* What the task asks: The answer should consist of each line from the data below that includes "even".

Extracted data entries
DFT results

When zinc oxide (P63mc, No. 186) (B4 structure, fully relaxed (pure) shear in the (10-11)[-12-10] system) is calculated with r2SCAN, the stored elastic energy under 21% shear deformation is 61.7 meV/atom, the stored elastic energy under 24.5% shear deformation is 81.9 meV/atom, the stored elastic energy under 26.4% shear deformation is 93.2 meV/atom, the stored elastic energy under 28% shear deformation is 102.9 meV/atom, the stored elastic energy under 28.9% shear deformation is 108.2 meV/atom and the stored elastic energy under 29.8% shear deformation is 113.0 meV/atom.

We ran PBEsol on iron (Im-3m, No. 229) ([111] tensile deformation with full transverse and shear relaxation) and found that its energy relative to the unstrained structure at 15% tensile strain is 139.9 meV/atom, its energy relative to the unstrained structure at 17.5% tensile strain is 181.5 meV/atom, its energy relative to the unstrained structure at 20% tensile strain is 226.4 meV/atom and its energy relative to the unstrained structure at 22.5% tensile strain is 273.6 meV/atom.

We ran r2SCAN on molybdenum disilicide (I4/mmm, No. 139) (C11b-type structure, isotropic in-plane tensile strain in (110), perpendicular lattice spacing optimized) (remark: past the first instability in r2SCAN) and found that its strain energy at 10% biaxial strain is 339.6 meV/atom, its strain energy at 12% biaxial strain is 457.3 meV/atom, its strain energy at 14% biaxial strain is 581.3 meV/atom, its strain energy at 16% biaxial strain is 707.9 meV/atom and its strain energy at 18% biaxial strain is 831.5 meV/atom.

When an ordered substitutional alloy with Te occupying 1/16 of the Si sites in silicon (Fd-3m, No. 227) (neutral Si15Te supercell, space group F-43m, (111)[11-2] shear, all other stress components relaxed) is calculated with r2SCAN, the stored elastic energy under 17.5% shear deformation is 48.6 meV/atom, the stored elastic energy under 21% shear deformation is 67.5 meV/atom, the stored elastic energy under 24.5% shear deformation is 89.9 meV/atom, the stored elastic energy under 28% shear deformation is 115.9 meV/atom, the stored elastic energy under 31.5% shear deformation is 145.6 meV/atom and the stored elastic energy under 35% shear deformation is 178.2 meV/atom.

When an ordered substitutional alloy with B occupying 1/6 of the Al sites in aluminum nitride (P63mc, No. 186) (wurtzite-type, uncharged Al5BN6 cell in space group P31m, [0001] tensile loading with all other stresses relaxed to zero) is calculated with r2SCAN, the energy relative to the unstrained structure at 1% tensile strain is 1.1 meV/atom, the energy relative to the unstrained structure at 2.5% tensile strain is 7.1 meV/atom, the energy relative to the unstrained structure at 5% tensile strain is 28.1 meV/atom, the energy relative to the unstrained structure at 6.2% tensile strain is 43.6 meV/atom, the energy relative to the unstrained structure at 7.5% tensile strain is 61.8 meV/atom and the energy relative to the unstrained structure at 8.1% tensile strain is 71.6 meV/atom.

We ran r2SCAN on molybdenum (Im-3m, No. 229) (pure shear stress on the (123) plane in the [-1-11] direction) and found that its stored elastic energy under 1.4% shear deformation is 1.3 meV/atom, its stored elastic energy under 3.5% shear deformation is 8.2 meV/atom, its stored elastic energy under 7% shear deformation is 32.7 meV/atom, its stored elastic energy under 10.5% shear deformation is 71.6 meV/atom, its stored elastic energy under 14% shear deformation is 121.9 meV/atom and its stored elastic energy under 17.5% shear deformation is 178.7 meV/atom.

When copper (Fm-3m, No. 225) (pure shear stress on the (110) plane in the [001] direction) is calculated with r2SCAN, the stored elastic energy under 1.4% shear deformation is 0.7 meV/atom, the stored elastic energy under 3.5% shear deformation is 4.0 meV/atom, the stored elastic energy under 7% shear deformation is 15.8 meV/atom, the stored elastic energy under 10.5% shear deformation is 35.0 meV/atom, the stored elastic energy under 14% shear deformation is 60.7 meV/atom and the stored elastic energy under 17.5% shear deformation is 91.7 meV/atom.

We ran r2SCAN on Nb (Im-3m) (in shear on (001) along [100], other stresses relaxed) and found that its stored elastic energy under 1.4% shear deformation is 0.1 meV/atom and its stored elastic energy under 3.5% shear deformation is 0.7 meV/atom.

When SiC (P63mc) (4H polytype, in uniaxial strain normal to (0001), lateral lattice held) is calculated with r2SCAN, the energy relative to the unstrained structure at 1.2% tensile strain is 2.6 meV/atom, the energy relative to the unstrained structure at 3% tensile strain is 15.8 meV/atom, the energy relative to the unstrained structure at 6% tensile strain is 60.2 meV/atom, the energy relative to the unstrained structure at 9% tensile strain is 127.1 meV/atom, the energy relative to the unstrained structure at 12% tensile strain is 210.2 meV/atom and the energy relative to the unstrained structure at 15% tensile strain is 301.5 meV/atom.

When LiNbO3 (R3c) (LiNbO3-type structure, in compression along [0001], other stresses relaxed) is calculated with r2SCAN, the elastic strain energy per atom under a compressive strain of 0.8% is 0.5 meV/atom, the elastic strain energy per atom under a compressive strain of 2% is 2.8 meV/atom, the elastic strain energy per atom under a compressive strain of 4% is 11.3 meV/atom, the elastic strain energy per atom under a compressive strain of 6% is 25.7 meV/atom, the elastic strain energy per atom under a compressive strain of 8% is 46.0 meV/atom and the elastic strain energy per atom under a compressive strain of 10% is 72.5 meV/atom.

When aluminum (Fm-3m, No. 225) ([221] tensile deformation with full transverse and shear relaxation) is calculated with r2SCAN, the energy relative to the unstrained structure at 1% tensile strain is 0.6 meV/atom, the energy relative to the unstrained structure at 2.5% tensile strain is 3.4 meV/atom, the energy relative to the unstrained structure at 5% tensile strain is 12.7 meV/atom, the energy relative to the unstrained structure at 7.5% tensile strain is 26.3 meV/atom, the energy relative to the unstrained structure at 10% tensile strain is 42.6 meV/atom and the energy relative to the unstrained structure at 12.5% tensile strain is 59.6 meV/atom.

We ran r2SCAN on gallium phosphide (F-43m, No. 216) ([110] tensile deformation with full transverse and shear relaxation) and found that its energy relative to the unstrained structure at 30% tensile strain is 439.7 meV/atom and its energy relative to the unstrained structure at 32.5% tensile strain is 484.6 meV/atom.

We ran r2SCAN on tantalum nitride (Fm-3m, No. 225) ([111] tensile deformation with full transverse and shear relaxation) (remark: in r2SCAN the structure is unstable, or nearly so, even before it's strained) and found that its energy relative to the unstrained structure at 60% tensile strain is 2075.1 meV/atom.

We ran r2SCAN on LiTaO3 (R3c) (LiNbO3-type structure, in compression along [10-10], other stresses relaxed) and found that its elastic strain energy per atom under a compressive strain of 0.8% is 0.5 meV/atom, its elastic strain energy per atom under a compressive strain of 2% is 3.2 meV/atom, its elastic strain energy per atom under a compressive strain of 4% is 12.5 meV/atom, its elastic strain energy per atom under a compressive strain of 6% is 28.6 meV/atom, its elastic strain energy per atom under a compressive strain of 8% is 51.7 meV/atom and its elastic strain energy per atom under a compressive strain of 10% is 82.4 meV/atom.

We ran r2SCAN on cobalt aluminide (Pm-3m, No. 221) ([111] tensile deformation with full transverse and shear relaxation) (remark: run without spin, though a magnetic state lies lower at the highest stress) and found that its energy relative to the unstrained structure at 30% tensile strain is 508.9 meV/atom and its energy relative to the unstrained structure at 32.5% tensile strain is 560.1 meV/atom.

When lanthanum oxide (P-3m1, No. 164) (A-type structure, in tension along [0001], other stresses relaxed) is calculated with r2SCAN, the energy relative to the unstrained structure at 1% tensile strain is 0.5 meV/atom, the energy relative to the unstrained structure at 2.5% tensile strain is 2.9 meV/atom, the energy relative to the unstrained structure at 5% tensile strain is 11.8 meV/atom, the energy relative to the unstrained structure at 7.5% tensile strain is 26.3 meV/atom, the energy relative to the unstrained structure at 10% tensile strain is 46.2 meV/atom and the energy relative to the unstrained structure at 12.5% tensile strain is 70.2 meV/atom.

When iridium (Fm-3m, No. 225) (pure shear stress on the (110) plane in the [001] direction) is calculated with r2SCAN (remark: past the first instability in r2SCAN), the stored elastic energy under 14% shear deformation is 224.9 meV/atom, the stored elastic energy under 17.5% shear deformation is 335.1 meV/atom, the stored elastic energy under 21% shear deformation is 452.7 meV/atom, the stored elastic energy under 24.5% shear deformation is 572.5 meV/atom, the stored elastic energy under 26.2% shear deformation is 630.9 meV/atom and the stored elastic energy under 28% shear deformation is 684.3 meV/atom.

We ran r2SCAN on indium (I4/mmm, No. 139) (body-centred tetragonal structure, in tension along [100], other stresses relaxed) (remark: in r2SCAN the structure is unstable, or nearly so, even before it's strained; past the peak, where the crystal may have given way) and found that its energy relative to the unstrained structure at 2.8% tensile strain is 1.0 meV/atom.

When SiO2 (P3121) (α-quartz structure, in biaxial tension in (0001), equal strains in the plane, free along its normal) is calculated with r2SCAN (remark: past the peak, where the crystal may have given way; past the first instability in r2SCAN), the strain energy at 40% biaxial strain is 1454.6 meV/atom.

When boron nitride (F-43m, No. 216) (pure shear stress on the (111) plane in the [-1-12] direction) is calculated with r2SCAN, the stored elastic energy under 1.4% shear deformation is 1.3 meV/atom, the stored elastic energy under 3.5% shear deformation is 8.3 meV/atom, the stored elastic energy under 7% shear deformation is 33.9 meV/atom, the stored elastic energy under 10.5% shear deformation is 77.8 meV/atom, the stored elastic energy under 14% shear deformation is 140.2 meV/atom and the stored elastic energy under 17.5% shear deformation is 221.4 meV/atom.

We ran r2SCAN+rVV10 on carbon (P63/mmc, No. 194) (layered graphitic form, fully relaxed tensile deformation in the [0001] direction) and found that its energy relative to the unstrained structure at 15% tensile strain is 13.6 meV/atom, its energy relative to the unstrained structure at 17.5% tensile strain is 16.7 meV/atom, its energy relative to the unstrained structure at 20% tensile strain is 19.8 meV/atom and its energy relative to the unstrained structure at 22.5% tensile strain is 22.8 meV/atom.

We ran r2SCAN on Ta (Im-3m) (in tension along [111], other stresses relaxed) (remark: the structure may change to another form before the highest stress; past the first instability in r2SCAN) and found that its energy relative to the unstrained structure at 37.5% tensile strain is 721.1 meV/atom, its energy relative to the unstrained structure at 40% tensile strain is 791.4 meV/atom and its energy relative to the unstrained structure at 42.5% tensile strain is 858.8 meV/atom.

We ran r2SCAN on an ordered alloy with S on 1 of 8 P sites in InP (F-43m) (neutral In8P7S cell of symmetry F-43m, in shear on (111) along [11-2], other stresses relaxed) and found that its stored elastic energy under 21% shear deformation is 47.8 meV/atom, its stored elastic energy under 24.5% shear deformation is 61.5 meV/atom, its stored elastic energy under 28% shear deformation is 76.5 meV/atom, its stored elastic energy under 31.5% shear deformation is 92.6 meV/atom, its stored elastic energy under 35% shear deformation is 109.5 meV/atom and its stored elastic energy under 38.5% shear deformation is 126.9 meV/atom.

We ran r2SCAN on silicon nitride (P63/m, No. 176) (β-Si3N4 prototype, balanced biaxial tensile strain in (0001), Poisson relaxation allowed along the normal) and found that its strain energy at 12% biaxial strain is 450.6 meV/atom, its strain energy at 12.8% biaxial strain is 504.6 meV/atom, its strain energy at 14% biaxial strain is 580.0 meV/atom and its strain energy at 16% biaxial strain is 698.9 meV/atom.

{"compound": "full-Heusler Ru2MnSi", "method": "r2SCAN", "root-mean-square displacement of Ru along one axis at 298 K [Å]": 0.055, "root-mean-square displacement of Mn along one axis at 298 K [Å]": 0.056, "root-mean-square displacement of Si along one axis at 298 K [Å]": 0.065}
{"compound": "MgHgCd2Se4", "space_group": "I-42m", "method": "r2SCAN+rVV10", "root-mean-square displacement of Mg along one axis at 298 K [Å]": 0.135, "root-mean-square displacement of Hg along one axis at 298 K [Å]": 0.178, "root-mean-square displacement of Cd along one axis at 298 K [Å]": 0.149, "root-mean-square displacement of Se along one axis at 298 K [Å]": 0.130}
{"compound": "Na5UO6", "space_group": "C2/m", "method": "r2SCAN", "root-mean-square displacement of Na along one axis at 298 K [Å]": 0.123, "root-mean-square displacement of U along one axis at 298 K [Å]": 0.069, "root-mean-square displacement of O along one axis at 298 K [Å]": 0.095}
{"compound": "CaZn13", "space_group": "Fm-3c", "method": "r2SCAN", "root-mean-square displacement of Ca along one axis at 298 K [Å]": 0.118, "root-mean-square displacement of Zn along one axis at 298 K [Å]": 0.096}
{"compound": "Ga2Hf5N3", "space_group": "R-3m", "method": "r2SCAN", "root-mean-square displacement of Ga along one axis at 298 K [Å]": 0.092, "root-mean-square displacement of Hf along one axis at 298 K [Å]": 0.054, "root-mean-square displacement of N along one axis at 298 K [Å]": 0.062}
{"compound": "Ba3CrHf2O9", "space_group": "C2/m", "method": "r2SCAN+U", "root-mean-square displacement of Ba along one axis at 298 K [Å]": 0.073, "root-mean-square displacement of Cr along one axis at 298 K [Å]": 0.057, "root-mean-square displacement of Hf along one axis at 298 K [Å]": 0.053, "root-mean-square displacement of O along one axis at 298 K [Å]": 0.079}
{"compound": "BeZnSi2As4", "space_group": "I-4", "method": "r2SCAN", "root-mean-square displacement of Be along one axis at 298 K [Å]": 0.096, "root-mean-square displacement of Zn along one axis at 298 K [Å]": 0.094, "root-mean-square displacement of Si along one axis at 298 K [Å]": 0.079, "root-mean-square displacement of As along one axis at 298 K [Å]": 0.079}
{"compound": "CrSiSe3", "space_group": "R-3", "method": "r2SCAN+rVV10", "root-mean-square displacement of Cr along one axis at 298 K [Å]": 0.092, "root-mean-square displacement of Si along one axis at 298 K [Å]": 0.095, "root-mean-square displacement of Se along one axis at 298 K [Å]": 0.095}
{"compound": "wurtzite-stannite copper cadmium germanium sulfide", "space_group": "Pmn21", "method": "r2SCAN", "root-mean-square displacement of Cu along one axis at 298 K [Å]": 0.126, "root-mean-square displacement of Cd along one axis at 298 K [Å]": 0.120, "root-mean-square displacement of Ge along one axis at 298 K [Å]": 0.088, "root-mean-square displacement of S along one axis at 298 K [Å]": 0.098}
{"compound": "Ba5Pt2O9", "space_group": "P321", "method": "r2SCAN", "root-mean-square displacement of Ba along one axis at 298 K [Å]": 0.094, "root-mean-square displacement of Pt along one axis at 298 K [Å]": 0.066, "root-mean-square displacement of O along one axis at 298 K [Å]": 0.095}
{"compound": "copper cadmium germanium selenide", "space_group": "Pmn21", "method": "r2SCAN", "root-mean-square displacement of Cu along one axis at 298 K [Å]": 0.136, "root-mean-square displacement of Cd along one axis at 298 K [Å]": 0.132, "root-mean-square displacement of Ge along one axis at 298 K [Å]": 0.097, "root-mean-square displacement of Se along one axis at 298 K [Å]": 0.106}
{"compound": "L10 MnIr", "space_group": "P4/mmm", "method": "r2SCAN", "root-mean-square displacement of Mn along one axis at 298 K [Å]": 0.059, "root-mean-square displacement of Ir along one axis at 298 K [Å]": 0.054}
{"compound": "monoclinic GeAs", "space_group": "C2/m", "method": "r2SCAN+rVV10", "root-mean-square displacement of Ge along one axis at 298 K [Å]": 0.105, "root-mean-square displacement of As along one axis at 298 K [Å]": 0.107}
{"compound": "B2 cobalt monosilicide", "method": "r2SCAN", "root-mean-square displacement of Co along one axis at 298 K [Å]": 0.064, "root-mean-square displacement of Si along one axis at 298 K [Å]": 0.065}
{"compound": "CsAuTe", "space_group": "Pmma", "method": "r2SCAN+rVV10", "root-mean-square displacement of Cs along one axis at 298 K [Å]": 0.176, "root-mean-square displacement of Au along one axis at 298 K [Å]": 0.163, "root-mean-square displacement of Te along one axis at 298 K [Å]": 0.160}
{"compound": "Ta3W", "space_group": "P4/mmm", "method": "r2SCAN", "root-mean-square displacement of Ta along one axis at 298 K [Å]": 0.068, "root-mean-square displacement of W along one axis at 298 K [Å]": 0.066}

* Output below:
We ran r2SCAN on tantalum nitride (Fm-3m, No. 225) ([111] tensile deformation with full transverse and shear relaxation) (remark: in r2SCAN the structure is unstable, or nearly so, even before it's strained) and found that its energy relative to the unstrained structure at 60% tensile strain is 2075.1 meV/atom.
We ran r2SCAN on indium (I4/mmm, No. 139) (body-centred tetragonal structure, in tension along [100], other stresses relaxed) (remark: in r2SCAN the structure is unstable, or nearly so, even before it's strained; past the peak, where the crystal may have given way) and found that its energy relative to the unstrained structure at 2.8% tensile strain is 1.0 meV/atom.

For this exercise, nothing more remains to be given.